HOW TO COMPLETE THIS TASK: From the first line of the entries below to the line with "We ran PBEsol on RhCuAl4", give each line again exactly.

Collected data:
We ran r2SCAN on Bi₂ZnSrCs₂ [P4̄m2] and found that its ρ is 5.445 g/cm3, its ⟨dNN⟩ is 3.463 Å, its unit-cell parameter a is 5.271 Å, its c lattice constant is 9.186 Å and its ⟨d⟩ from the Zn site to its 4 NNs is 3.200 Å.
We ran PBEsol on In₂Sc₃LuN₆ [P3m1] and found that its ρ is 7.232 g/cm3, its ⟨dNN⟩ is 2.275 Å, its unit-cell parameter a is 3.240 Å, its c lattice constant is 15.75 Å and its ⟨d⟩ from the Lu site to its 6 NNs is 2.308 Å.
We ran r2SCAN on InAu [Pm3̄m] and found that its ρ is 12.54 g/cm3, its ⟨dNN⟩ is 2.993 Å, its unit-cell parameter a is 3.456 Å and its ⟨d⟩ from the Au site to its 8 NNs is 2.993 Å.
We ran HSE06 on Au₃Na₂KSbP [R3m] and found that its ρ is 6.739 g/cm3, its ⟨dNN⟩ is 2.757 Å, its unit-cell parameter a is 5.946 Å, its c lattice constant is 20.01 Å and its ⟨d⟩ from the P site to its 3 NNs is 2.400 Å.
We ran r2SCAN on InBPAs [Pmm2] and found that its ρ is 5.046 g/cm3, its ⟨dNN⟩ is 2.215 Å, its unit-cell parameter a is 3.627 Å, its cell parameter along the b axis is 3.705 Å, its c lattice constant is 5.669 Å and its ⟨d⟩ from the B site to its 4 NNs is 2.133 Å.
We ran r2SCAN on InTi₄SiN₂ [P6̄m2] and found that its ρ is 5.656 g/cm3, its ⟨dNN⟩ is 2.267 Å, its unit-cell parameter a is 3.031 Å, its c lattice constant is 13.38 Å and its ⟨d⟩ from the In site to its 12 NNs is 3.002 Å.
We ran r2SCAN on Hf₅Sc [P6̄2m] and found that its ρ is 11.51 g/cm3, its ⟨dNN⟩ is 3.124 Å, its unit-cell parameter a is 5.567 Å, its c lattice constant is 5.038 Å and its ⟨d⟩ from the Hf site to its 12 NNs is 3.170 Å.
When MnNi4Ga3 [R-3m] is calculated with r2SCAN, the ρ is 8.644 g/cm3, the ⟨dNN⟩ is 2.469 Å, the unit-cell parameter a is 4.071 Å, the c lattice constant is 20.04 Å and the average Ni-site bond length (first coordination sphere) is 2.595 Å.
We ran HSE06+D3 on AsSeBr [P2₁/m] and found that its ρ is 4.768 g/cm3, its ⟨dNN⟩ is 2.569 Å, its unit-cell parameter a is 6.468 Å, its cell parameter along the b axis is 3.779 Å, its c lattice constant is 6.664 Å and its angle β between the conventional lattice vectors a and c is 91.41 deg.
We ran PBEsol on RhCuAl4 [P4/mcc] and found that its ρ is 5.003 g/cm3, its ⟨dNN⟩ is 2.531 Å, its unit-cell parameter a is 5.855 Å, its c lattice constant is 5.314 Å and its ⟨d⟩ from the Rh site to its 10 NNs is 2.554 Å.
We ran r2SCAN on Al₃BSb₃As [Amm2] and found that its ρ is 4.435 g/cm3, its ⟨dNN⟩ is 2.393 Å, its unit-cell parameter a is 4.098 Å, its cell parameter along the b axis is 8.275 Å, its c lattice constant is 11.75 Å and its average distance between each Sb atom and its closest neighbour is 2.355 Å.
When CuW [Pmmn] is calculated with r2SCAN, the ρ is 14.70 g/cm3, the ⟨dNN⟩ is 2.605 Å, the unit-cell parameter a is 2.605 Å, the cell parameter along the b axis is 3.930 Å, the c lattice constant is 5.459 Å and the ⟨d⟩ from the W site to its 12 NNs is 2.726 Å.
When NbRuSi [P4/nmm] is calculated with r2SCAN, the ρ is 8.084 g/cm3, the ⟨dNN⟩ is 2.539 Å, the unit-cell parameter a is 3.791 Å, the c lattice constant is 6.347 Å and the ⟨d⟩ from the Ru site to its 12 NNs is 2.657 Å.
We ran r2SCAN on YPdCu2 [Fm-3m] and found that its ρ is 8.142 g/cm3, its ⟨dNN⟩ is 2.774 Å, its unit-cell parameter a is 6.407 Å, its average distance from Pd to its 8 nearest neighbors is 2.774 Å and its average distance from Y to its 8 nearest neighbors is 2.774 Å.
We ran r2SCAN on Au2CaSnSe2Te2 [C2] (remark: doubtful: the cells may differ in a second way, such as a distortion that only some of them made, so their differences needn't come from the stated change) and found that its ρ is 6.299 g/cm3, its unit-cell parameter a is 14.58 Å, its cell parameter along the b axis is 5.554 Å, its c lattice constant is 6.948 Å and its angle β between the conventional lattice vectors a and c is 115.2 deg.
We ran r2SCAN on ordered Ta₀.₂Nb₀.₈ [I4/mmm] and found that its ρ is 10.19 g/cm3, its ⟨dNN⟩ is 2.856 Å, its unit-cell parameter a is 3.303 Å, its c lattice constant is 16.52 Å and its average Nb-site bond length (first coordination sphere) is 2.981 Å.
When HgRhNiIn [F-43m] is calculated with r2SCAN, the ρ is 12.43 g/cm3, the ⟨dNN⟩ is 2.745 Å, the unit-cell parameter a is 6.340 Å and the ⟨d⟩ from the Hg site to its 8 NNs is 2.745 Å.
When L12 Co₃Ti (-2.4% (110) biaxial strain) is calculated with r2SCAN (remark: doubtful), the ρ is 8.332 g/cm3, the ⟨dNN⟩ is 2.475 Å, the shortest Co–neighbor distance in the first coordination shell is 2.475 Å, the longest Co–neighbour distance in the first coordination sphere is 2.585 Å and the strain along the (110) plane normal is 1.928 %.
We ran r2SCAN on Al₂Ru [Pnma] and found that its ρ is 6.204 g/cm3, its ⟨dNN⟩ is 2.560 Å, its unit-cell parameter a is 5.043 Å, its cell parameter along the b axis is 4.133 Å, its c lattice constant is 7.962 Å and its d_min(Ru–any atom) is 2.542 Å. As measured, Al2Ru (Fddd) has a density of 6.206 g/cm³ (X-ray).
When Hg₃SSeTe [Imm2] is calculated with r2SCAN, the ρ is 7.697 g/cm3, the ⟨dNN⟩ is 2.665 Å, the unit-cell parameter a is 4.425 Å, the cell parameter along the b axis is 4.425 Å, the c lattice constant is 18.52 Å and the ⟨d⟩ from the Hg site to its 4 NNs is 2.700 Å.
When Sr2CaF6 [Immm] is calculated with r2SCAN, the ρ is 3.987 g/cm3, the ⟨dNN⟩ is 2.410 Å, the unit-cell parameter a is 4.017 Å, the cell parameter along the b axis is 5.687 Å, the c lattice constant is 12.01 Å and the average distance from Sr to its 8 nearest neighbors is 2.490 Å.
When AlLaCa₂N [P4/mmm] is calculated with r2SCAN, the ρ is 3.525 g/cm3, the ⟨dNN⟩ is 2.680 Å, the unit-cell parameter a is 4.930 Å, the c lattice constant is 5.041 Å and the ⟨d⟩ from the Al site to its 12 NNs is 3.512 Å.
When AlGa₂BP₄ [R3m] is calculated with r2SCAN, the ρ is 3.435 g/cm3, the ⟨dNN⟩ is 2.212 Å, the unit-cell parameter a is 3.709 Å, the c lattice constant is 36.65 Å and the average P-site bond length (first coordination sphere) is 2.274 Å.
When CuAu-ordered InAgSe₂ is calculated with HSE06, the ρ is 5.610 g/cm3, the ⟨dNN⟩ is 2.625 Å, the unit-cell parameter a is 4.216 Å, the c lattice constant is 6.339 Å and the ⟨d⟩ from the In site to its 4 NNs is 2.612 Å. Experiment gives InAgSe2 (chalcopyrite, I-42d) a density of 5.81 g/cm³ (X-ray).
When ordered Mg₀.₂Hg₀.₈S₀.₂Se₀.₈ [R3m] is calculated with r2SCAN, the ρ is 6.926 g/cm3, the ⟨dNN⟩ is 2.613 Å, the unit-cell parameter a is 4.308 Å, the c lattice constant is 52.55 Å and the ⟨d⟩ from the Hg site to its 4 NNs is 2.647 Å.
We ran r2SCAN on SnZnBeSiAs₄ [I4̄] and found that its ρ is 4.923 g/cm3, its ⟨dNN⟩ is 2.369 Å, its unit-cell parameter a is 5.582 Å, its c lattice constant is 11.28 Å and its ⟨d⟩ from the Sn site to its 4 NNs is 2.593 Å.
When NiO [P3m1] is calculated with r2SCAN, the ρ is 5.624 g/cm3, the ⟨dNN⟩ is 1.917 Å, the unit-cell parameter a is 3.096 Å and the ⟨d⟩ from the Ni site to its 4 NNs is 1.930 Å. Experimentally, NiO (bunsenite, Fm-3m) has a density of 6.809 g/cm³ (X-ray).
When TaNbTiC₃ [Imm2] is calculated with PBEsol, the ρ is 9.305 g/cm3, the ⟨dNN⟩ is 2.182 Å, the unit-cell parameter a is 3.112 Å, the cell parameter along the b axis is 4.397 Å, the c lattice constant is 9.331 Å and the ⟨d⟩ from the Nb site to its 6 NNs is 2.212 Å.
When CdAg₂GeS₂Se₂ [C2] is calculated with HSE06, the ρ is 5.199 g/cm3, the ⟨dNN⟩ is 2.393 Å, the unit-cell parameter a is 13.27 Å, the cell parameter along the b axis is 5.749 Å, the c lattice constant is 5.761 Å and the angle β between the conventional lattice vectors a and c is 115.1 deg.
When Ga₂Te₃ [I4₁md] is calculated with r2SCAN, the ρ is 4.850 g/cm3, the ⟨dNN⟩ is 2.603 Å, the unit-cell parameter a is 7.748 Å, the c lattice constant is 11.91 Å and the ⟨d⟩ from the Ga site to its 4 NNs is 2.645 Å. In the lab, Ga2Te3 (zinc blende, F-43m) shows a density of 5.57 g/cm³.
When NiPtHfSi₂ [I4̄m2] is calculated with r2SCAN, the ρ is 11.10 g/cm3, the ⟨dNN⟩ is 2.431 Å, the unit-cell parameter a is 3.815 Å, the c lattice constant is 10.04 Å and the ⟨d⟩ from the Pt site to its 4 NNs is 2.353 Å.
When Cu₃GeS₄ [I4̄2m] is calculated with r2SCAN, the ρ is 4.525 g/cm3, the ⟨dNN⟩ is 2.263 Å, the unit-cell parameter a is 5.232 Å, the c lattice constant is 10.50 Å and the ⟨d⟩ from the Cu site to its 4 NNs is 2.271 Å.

EXPECTED ANSWER:
We ran r2SCAN on Bi₂ZnSrCs₂ [P4̄m2] and found that its ρ is 5.445 g/cm3, its ⟨dNN⟩ is 3.463 Å, its unit-cell parameter a is 5.271 Å, its c lattice constant is 9.186 Å and its ⟨d⟩ from the Zn site to its 4 NNs is 3.200 Å.
We ran PBEsol on In₂Sc₃LuN₆ [P3m1] and found that its ρ is 7.232 g/cm3, its ⟨dNN⟩ is 2.275 Å, its unit-cell parameter a is 3.240 Å, its c lattice constant is 15.75 Å and its ⟨d⟩ from the Lu site to its 6 NNs is 2.308 Å.
We ran r2SCAN on InAu [Pm3̄m] and found that its ρ is 12.54 g/cm3, its ⟨dNN⟩ is 2.993 Å, its unit-cell parameter a is 3.456 Å and its ⟨d⟩ from the Au site to its 8 NNs is 2.993 Å.
We ran HSE06 on Au₃Na₂KSbP [R3m] and found that its ρ is 6.739 g/cm3, its ⟨dNN⟩ is 2.757 Å, its unit-cell parameter a is 5.946 Å, its c lattice constant is 20.01 Å and its ⟨d⟩ from the P site to its 3 NNs is 2.400 Å.
We ran r2SCAN on InBPAs [Pmm2] and found that its ρ is 5.046 g/cm3, its ⟨dNN⟩ is 2.215 Å, its unit-cell parameter a is 3.627 Å, its cell parameter along the b axis is 3.705 Å, its c lattice constant is 5.669 Å and its ⟨d⟩ from the B site to its 4 NNs is 2.133 Å.
We ran r2SCAN on InTi₄SiN₂ [P6̄m2] and found that its ρ is 5.656 g/cm3, its ⟨dNN⟩ is 2.267 Å, its unit-cell parameter a is 3.031 Å, its c lattice constant is 13.38 Å and its ⟨d⟩ from the In site to its 12 NNs is 3.002 Å.
We ran r2SCAN on Hf₅Sc [P6̄2m] and found that its ρ is 11.51 g/cm3, its ⟨dNN⟩ is 3.124 Å, its unit-cell parameter a is 5.567 Å, its c lattice constant is 5.038 Å and its ⟨d⟩ from the Hf site to its 12 NNs is 3.170 Å.
When MnNi4Ga3 [R-3m] is calculated with r2SCAN, the ρ is 8.644 g/cm3, the ⟨dNN⟩ is 2.469 Å, the unit-cell parameter a is 4.071 Å, the c lattice constant is 20.04 Å and the average Ni-site bond length (first coordination sphere) is 2.595 Å.
We ran HSE06+D3 on AsSeBr [P2₁/m] and found that its ρ is 4.768 g/cm3, its ⟨dNN⟩ is 2.569 Å, its unit-cell parameter a is 6.468 Å, its cell parameter along the b axis is 3.779 Å, its c lattice constant is 6.664 Å and its angle β between the conventional lattice vectors a and c is 91.41 deg.
We ran PBEsol on RhCuAl4 [P4/mcc] and found that its ρ is 5.003 g/cm3, its ⟨dNN⟩ is 2.531 Å, its unit-cell parameter a is 5.855 Å, its c lattice constant is 5.314 Å and its ⟨d⟩ from the Rh site to its 10 NNs is 2.554 Å.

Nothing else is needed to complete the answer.